* **Exercise requirements**:
Could you return every record below exactly as it is written?

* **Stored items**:
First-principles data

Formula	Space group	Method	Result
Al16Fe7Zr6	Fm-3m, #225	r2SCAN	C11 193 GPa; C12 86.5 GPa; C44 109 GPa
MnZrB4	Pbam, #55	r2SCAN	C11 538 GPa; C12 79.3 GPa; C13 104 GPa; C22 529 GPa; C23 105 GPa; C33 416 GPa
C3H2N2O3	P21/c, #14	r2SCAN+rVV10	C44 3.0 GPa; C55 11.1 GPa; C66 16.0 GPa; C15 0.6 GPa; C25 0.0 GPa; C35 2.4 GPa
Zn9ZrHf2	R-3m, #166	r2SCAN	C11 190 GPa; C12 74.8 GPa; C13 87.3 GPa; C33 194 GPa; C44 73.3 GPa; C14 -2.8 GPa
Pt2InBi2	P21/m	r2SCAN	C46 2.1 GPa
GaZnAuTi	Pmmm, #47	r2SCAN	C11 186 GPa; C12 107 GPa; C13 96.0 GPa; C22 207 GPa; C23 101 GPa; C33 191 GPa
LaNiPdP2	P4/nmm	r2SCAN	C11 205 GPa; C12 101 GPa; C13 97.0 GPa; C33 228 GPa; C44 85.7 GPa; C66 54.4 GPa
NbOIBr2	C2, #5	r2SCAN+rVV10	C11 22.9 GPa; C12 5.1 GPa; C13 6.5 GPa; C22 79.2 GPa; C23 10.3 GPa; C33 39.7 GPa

* **Result**:
First-principles data

Formula	Space group	Method	Result
Al16Fe7Zr6	Fm-3m, #225	r2SCAN	C11 193 GPa; C12 86.5 GPa; C44 109 GPa
MnZrB4	Pbam, #55	r2SCAN	C11 538 GPa; C12 79.3 GPa; C13 104 GPa; C22 529 GPa; C23 105 GPa; C33 416 GPa
C3H2N2O3	P21/c, #14	r2SCAN+rVV10	C44 3.0 GPa; C55 11.1 GPa; C66 16.0 GPa; C15 0.6 GPa; C25 0.0 GPa; C35 2.4 GPa
Zn9ZrHf2	R-3m, #166	r2SCAN	C11 190 GPa; C12 74.8 GPa; C13 87.3 GPa; C33 194 GPa; C44 73.3 GPa; C14 -2.8 GPa
Pt2InBi2	P21/m	r2SCAN	C46 2.1 GPa
GaZnAuTi	Pmmm, #47	r2SCAN	C11 186 GPa; C12 107 GPa; C13 96.0 GPa; C22 207 GPa; C23 101 GPa; C33 191 GPa
LaNiPdP2	P4/nmm	r2SCAN	C11 205 GPa; C12 101 GPa; C13 97.0 GPa; C33 228 GPa; C44 85.7 GPa; C66 54.4 GPa
NbOIBr2	C2, #5	r2SCAN+rVV10	C11 22.9 GPa; C12 5.1 GPa; C13 6.5 GPa; C22 79.2 GPa; C23 10.3 GPa; C33 39.7 GPa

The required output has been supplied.